*Brief:* Of the lines listed below, return exactly those that run from the line containing "k-point 2.1 eV" through the line containing "k-point 6.3 eV", both included.

*The data:*
AgAlCd$_{2}$S$_{4}$ (I$\bar{4}$2m) by ML-r2SCAN+rVV10 => predicted smallest valence-to-conduction band separation at the same k-point 1.9 eV
CaCrO$_{6}$Si$_{2}$ (P2$_{1}$/m) by ML-r2SCAN+U => predicted smallest valence-to-conduction band separation at the same k-point 2.3 eV
BiIn$_{3}$S$_{16}$Sb$_{4}$ (Pm) by ML-r2SCAN+rVV10 => predicted smallest valence-to-conduction band separation at the same k-point 1.3 eV
Cs2AgMnCl6 (I4/mmm) by ML-hybrid DFT (HSE06) => predicted smallest valence-to-conduction band separation at the same k-point 1.1 eV
AgAlCs$_{2}$F$_{6}$ (Fm$\bar{3}$m) by ML-hybrid DFT (HSE06) => predicted smallest valence-to-conduction band separation at the same k-point 5.7 eV
O$_{5}$Sr$_{3}$Zr (P6$_{3}$/mmc) by ML-DFT (r2SCAN) => predicted smallest valence-to-conduction band separation at the same k-point 2.6 eV
BaO$_{5}$SrTe (Pnma) by ML-hybrid DFT (HSE06) => predicted smallest valence-to-conduction band separation at the same k-point 4.2 eV
O$_{2}$RaSr (R$\bar{3}$m) by ML-hybrid DFT (HSE06) => predicted smallest valence-to-conduction band separation at the same k-point 3.8 eV
C$_{14}$H$_{18}$NiNO$_{2}$ (P$\bar{1}$) by ML-r2SCAN+rVV10 => predicted smallest valence-to-conduction band separation at the same k-point 1.8 eV
O$_{48}$RuSi$_{16}$W$_{7}$ (C2) by ML-r2SCAN+U => predicted smallest valence-to-conduction band separation at the same k-point 1.5 eV
Al$_{3}$Bi$_{4}$FeO$_{12}$ (Pnma) by ML-GW (G₀W₀@r2SCAN) => predicted smallest valence-to-conduction band separation at the same k-point 3.1 eV
Ba$_{2}$GdS$_{6}$Sb (R$\bar{3}$) by ML-hybrid DFT (HSE06) => predicted smallest valence-to-conduction band separation at the same k-point 1.8 eV
CoO$_{4}$V (Cmcm) by ML-r2SCAN+U => predicted smallest valence-to-conduction band separation at the same k-point 2.0 eV
PS$_{3}$Sc$_{3}$ (R3c) by ML-hybrid DFT (HSE06) => predicted smallest valence-to-conduction band separation at the same k-point 1.5 eV
InO$_{3}$Sc (R3c) by ML-DFT (r2SCAN) => predicted smallest valence-to-conduction band separation at the same k-point 3.6 eV
YBiO2S (P3m1) by ML-hybrid DFT (HSE06) => predicted smallest valence-to-conduction band separation at the same k-point 3.6 eV
C4H6CoO6 (P21/c) by ML-r2SCAN+U => predicted smallest valence-to-conduction band separation at the same k-point 3.6 eV
Ba3Al3N5 (P-1) by ML-DFT (r2SCAN) => predicted smallest valence-to-conduction band separation at the same k-point 2.3 eV
As$_{2}$Cs$_{2}$Fe (C2/c) by ML-hybrid DFT (HSE06) => predicted smallest valence-to-conduction band separation at the same k-point 1.1 eV
As$_{4}$In$_{2}$RaSr$_{2}$ (C2/m) by ML-r2SCAN+rVV10 => predicted smallest valence-to-conduction band separation at the same k-point 0.4 eV
Se$_{4}$SnSrZn (Ama2) by ML-DFT (r2SCAN) => predicted smallest valence-to-conduction band separation at the same k-point 2.1 eV
BaBe$_{2}$F$_{8}$Tl$_{2}$ (Fmm2) by ML-hybrid DFT (HSE06) => predicted smallest valence-to-conduction band separation at the same k-point 5.9 eV
C$_{4}$H$_{14}$N$_{2}$O$_{7}$S$_{2}$Zn (P$\bar{1}$) by ML-hybrid DFT (HSE06) => predicted smallest valence-to-conduction band separation at the same k-point 6.3 eV
Cs$_{15}$Fr$_{5}$Np$_{4}$O$_{20}$ (I$\bar{4}$3m) by ML-r2SCAN+rVV10 => predicted smallest valence-to-conduction band separation at the same k-point 0.9 eV
Ca$_{3}$MnN$_{3}$ (Cmcm) by ML-DFT (r2SCAN) => predicted smallest valence-to-conduction band separation at the same k-point 0.7 eV
O$_{4}$SnSr$_{3}$ (I$\bar{4}$3m) by ML-hybrid DFT (HSE06) => predicted smallest valence-to-conduction band separation at the same k-point 2.9 eV
O$_{6}$UW (P2$_{1}$/c) by ML-DFT (r2SCAN) => predicted smallest valence-to-conduction band separation at the same k-point 2.3 eV
GdLuO$_{8}$P$_{2}$ (I$\bar{4}$m2) by ML-DFT (r2SCAN) => predicted smallest valence-to-conduction band separation at the same k-point 5.4 eV
Au$_{4}$B$_{3}$O$_{8}$S$_{4}$ (I4) by ML-hybrid DFT (HSE06) => predicted smallest valence-to-conduction band separation at the same k-point 1.0 eV
Bi$_{2}$FeO$_{7}$Sb (Imma) by ML-r2SCAN+U => predicted smallest valence-to-conduction band separation at the same k-point 2.2 eV
PaTaNbZn2SbO12 (P21212) by ML-hybrid DFT (HSE06) => predicted smallest valence-to-conduction band separation at the same k-point 4.4 eV
GeO$_{5}$ScY (C2/c) by ML-hybrid DFT (HSE06) => predicted smallest valence-to-conduction band separation at the same k-point 5.6 eV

*Written solution:*
Se$_{4}$SnSrZn (Ama2) by ML-DFT (r2SCAN) => predicted smallest valence-to-conduction band separation at the same k-point 2.1 eV
BaBe$_{2}$F$_{8}$Tl$_{2}$ (Fmm2) by ML-hybrid DFT (HSE06) => predicted smallest valence-to-conduction band separation at the same k-point 5.9 eV
C$_{4}$H$_{14}$N$_{2}$O$_{7}$S$_{2}$Zn (P$\bar{1}$) by ML-hybrid DFT (HSE06) => predicted smallest valence-to-conduction band separation at the same k-point 6.3 eV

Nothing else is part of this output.